-- YOUR OBJECTIVE --
In the data below, find the line that contains "At the ML-r²SCAN+rVV10" and the line that contains "amorphous Ta62Hf38 oxynitride". Copy both, plus every line between them, exactly.

-- ENTRIES PROVIDED --
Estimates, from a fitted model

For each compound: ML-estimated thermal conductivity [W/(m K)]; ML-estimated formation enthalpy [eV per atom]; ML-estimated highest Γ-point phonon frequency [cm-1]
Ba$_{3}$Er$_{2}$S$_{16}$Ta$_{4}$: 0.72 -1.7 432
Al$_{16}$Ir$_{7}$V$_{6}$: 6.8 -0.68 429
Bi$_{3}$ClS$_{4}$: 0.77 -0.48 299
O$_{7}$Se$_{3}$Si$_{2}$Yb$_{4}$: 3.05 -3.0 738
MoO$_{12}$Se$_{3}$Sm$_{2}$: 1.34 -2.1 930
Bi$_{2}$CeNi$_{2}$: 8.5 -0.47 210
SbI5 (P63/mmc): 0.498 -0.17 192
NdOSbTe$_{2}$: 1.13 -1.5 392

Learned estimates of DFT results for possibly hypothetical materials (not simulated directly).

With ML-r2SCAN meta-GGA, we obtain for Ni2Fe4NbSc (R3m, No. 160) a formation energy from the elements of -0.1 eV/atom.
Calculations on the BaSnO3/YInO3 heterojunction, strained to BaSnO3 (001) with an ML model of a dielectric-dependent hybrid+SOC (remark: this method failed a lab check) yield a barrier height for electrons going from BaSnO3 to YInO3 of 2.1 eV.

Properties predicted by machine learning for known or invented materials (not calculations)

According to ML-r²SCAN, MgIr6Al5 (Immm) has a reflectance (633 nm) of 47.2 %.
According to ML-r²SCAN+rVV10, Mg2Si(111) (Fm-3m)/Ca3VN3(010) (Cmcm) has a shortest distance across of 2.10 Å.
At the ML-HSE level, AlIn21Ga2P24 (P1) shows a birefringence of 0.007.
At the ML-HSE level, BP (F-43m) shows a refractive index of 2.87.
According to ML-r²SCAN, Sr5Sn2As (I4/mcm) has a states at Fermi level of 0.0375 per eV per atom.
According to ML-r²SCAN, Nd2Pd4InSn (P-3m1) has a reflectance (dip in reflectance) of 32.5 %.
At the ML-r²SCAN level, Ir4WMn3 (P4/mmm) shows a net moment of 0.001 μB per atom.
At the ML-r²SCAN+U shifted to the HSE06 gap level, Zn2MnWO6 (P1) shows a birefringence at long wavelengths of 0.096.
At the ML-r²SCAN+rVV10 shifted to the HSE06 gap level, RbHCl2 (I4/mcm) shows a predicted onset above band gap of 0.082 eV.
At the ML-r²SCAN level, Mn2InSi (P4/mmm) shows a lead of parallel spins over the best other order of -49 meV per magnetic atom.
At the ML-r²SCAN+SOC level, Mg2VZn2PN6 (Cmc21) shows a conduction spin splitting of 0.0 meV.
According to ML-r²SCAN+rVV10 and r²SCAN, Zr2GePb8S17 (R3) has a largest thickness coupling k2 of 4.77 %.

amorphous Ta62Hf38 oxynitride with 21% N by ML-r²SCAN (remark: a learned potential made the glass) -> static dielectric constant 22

* * *

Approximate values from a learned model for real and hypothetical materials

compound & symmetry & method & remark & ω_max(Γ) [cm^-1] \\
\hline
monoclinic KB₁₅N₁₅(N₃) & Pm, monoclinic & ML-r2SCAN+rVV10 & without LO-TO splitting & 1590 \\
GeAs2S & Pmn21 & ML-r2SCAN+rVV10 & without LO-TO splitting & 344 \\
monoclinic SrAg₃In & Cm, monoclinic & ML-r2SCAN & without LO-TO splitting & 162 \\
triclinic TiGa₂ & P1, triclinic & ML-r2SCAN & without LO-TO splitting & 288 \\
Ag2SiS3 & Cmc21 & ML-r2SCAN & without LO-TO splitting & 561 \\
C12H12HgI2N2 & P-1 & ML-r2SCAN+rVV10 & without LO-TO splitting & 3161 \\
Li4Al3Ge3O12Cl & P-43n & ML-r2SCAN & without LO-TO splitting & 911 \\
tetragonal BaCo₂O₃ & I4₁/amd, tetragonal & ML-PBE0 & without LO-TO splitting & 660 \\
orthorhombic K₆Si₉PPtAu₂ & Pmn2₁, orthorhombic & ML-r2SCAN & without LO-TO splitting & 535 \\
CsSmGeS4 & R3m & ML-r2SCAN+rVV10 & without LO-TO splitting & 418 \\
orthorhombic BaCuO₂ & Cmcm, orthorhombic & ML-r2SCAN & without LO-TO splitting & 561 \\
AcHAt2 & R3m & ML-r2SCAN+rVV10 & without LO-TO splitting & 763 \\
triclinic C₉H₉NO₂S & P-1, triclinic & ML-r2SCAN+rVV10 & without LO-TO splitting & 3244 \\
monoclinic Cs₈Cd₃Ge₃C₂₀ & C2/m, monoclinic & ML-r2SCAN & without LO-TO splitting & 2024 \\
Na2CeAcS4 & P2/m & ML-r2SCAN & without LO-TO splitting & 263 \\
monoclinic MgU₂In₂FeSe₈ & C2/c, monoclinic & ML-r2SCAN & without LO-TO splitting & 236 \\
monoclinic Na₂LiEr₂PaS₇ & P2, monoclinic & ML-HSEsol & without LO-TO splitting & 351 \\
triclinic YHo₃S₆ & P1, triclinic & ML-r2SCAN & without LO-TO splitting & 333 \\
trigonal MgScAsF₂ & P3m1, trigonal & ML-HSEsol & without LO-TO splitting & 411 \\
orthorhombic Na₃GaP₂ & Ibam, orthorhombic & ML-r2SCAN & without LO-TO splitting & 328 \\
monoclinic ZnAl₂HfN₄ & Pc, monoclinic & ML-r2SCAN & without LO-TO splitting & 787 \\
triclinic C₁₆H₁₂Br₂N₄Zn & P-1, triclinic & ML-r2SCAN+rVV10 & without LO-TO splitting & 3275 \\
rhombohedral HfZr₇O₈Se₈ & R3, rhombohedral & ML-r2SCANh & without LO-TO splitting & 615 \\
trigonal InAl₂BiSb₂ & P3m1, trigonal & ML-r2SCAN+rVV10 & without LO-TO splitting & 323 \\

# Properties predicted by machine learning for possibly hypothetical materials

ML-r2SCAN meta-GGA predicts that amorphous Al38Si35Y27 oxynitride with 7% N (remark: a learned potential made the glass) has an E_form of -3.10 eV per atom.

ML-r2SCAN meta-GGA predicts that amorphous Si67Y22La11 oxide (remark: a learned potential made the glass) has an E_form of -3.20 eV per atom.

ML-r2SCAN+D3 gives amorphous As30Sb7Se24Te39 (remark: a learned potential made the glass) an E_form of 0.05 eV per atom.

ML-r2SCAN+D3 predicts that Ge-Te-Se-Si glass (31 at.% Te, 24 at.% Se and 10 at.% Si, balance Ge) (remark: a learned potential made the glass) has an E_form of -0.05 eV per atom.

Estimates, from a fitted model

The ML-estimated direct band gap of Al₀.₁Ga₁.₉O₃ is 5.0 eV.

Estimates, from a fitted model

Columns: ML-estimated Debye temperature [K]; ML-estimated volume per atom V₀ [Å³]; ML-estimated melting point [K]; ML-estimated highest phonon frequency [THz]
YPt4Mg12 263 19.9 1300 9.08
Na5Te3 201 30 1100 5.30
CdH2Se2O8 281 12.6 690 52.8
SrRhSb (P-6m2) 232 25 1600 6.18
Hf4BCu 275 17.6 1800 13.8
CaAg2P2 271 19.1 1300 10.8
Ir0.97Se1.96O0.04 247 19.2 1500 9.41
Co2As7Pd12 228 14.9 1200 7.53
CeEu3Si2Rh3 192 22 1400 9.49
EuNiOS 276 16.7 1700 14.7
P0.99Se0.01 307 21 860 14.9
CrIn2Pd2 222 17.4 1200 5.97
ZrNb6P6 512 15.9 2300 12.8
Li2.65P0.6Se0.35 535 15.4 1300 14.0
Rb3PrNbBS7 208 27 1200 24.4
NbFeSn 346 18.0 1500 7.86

* * *

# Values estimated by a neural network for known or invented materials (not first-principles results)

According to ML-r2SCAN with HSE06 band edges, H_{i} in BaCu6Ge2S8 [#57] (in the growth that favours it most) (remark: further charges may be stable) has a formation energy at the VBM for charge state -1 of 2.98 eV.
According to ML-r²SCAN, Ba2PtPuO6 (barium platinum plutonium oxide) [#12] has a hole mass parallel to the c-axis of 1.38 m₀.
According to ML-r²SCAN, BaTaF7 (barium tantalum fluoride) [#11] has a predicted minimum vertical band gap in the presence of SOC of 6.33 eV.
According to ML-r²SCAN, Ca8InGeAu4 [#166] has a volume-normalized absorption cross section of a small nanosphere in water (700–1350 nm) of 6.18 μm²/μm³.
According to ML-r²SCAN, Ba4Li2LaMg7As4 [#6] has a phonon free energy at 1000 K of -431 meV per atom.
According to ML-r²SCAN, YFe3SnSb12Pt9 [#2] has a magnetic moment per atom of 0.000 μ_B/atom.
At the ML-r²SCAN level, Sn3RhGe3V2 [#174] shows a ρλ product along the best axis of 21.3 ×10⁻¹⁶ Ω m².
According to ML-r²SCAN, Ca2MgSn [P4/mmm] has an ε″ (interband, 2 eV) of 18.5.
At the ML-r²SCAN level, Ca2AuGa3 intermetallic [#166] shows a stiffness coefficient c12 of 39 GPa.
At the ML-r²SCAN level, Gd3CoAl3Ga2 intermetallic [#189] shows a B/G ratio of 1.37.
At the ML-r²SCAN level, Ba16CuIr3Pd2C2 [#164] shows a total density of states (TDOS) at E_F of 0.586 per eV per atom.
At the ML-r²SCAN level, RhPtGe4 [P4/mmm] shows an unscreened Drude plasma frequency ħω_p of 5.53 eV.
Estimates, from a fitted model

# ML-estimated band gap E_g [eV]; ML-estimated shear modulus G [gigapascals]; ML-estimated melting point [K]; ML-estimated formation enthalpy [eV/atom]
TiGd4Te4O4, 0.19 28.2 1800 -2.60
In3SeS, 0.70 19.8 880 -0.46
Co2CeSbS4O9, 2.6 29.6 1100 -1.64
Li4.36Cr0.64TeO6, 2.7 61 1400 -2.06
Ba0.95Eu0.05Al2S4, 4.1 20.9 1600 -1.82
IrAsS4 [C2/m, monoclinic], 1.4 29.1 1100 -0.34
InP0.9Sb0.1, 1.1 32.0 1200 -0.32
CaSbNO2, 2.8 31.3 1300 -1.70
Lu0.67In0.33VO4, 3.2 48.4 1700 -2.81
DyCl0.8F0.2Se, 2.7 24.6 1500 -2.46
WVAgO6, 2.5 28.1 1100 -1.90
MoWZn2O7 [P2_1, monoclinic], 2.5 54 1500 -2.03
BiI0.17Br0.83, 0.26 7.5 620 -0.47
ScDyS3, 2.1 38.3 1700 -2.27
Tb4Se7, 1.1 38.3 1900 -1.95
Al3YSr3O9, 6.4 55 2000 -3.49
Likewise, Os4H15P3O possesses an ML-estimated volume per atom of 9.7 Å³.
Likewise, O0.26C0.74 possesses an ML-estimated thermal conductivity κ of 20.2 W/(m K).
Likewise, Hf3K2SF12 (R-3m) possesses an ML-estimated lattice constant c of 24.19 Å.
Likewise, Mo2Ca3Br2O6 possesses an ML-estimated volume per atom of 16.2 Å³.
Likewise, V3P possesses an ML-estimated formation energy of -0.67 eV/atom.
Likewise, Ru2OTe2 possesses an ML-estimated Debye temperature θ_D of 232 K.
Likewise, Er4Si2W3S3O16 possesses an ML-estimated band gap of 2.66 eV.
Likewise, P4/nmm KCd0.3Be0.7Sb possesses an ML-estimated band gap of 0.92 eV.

-- PROBLEM SOLUTION --
At the ML-r²SCAN+rVV10 shifted to the HSE06 gap level, RbHCl2 (I4/mcm) shows a predicted onset above band gap of 0.082 eV.
At the ML-r²SCAN level, Mn2InSi (P4/mmm) shows a lead of parallel spins over the best other order of -49 meV per magnetic atom.
At the ML-r²SCAN+SOC level, Mg2VZn2PN6 (Cmc21) shows a conduction spin splitting of 0.0 meV.
According to ML-r²SCAN+rVV10 and r²SCAN, Zr2GePb8S17 (R3) has a largest thickness coupling k2 of 4.77 %.

amorphous Ta62Hf38 oxynitride with 21% N by ML-r²SCAN (remark: a learned potential made the glass) -> static dielectric constant 22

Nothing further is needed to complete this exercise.